## Exercise aim
The answer should be each line of the records that contains the word "relative"; please copy them all.

## Stored data
--

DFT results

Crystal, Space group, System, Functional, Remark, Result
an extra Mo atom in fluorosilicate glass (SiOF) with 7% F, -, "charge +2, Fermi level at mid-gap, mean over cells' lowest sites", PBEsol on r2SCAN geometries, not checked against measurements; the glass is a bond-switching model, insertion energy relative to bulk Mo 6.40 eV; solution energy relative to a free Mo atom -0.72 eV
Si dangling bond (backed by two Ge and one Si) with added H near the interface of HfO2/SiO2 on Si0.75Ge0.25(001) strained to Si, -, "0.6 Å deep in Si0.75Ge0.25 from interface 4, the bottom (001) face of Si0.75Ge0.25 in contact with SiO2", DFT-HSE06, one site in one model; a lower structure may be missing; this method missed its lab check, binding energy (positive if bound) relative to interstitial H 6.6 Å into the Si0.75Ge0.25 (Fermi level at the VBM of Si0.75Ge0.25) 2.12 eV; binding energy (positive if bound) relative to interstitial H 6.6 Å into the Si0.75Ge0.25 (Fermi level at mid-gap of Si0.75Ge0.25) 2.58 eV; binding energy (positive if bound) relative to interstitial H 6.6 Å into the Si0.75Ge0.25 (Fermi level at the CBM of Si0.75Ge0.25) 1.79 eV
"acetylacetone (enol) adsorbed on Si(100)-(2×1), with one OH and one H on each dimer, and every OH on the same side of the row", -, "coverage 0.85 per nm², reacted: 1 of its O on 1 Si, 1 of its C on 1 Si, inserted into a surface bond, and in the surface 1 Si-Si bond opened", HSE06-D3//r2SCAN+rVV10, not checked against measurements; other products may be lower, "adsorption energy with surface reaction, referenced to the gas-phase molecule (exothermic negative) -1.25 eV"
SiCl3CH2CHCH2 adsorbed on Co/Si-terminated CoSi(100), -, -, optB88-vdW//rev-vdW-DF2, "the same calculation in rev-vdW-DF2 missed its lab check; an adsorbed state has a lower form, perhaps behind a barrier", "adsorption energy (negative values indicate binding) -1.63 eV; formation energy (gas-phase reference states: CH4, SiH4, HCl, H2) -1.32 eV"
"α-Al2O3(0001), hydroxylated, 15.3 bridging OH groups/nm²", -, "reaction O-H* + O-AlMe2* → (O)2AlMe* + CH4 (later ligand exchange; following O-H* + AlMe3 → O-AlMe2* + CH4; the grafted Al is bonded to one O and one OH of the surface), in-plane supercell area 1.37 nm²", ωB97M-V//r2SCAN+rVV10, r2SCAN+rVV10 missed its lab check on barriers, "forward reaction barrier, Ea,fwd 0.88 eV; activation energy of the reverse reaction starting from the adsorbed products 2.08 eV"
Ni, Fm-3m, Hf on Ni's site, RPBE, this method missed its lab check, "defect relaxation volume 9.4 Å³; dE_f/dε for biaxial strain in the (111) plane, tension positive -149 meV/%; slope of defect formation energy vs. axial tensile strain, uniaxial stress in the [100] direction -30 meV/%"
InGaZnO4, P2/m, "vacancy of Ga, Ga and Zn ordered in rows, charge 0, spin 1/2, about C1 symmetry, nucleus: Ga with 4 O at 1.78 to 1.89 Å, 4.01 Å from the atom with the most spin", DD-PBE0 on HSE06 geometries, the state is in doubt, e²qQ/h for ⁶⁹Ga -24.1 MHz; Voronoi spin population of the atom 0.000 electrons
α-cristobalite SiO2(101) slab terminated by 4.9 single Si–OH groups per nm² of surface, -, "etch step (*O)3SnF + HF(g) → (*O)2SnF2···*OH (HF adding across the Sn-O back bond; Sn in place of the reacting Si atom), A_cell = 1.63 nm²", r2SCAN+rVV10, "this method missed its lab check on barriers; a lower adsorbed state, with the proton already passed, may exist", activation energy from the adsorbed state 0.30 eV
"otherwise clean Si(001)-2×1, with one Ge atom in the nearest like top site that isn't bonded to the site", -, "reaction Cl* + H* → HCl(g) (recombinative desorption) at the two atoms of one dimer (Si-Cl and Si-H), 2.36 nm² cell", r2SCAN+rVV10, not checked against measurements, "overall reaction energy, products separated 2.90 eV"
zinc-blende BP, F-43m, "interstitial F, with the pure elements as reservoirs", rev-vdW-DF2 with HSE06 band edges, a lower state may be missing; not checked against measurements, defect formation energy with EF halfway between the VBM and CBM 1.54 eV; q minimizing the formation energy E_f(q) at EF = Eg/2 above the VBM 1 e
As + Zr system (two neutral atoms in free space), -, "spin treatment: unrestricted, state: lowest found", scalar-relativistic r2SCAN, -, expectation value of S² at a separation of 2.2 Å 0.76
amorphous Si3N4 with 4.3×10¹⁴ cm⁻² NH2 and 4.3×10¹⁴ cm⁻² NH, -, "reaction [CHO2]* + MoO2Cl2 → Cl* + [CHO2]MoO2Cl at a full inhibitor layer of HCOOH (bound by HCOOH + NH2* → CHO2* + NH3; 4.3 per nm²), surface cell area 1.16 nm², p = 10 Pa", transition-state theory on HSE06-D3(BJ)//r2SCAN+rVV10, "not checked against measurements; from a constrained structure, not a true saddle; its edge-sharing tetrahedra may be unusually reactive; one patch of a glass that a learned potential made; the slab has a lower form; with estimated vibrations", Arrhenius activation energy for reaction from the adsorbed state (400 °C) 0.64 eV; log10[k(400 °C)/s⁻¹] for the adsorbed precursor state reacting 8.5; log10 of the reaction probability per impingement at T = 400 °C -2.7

--

## Answer to this problem
an extra Mo atom in fluorosilicate glass (SiOF) with 7% F, -, "charge +2, Fermi level at mid-gap, mean over cells' lowest sites", PBEsol on r2SCAN geometries, not checked against measurements; the glass is a bond-switching model, insertion energy relative to bulk Mo 6.40 eV; solution energy relative to a free Mo atom -0.72 eV
Si dangling bond (backed by two Ge and one Si) with added H near the interface of HfO2/SiO2 on Si0.75Ge0.25(001) strained to Si, -, "0.6 Å deep in Si0.75Ge0.25 from interface 4, the bottom (001) face of Si0.75Ge0.25 in contact with SiO2", DFT-HSE06, one site in one model; a lower structure may be missing; this method missed its lab check, binding energy (positive if bound) relative to interstitial H 6.6 Å into the Si0.75Ge0.25 (Fermi level at the VBM of Si0.75Ge0.25) 2.12 eV; binding energy (positive if bound) relative to interstitial H 6.6 Å into the Si0.75Ge0.25 (Fermi level at mid-gap of Si0.75Ge0.25) 2.58 eV; binding energy (positive if bound) relative to interstitial H 6.6 Å into the Si0.75Ge0.25 (Fermi level at the CBM of Si0.75Ge0.25) 1.79 eV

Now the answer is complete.